» AIM OF THE EXERCISE
In the records below, the line with "Nb on W's site" opens the range and the line with "cubic zinc sulfide" closes it; print that range exactly and nothing else.
++++ DATA SHOWN
crystal & symmetry & theory & static permittivity \\
\hline
Na$_{2}$HfO$_{3}$ & P2$_{1}$/c, No. 14 & ML-r2SCAN meta-GGA & 13 \\
Ca$_{2}$Pt$_{3}$O$_{8}$ & R$\bar{3}$m, No. 166 & ML-r2SCAN meta-GGA & 9 \\
Zn$_{3}$Al$_{2}$O$_{6}$ & P6$_{3}$cm, No. 185 & ML-r2SCAN meta-GGA & 9 \\
TiVCo$_{2}$SnBi & P$\bar{4}$m2, No. 115 & ML-r²SCAN and r²SCAN+rVV10 & 39 \\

Surrogate-model predictions (not first-principles results):

Within ML-r²SCAN+rVV10, BaCuCrSe₃ (P2₁/m) (remark: without LO-TO splitting) is found to have a highest phonon wavenumber at q = 0 (without LO–TO splitting) of 257 cm-1.
Within ML-hybrid DFT (HSE06), Li₂Ca₃Si₂ (Pbcm) is found to have a predicted energy gap of 0.60 eV.
DyPtSn (Pnma) was studied in ML-DFT (r2SCAN), where its intrinsic resistivity at 300 K equals 32.6 μΩ cm.
Al0.125Ga0.875As/In0.5Al0.5P on InAs(110) was studied in ML-HSE06 with spin–orbit coupling (remark: this method failed a lab check), where its conduction-band offset (In₀.₅Al₀.₅P minus Al₀.₁₂₅Ga₀.₈₇₅As) equals 0.56 eV.
Co8Te3Se9S3O (Cmmm) was studied in ML-DFT (r2SCAN), where its plasma frequency ω_p equals 1.77 eV.
a-B₀.₆₄Si₀.₃₆O₁.₆₈ was studied in ML-r²SCAN+rVV10 (remark: a learned potential made the glass), where its Young's modulus equals 33.7 GPa.
Nb on W's site in Cu2WS4 (I-42m) was studied in ML-hybrid DFT (HSE06) (remark: further charges may be stable), where its (0/−) thermodynamic transition level above the valence band edge equals 0.50 eV.
a gallium arsenide/Si₀.₆₂₅Ge₀.₃₁₂₅Sn₀.₀₆₂₅ heterostructure, strained to Si (001) was studied in ML-HSE06 with spin–orbit coupling (remark: this method failed a lab check), where its conduction-band offset (Si₀.₆₂₅Ge₀.₃₁₂₅Sn₀.₀₆₂₅ minus GaAs) equals -0.29 eV.
cubic zinc sulfide (100) contacted by orthorhombic Ir₂Si(010) was studied in ML-r²SCAN+rVV10 with HSE06 band edges (remark: this method failed a lab check), where its n-type SBH equals 1.86 eV.
rhombohedral copper aluminum oxide (011̄2) contacted by α-MoB(001) was studied in ML-r²SCAN+rVV10 with HSE06 band edges (remark: this method failed a lab check), where its n-type SBH equals 1.72 eV.
Within ML-r²SCAN+rVV10, C-type dysprosium oxide (110) on a rhombohedral indium monoselenide (0001) substrate (remark: this method failed a lab check) is found to have a W_sep of 0.37 J/m².
The (101) face of CdInGaS₄ (I4̄) was studied in ML-r²SCAN+rVV10, where its ionization potential (IP) equals 6.41 eV.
++++++++
» RESPONSE AREA
Nb on W's site in Cu2WS4 (I-42m) was studied in ML-hybrid DFT (HSE06) (remark: further charges may be stable), where its (0/−) thermodynamic transition level above the valence band edge equals 0.50 eV.
a gallium arsenide/Si₀.₆₂₅Ge₀.₃₁₂₅Sn₀.₀₆₂₅ heterostructure, strained to Si (001) was studied in ML-HSE06 with spin–orbit coupling (remark: this method failed a lab check), where its conduction-band offset (Si₀.₆₂₅Ge₀.₃₁₂₅Sn₀.₀₆₂₅ minus GaAs) equals -0.29 eV.
cubic zinc sulfide (100) contacted by orthorhombic Ir₂Si(010) was studied in ML-r²SCAN+rVV10 with HSE06 band edges (remark: this method failed a lab check), where its n-type SBH equals 1.86 eV.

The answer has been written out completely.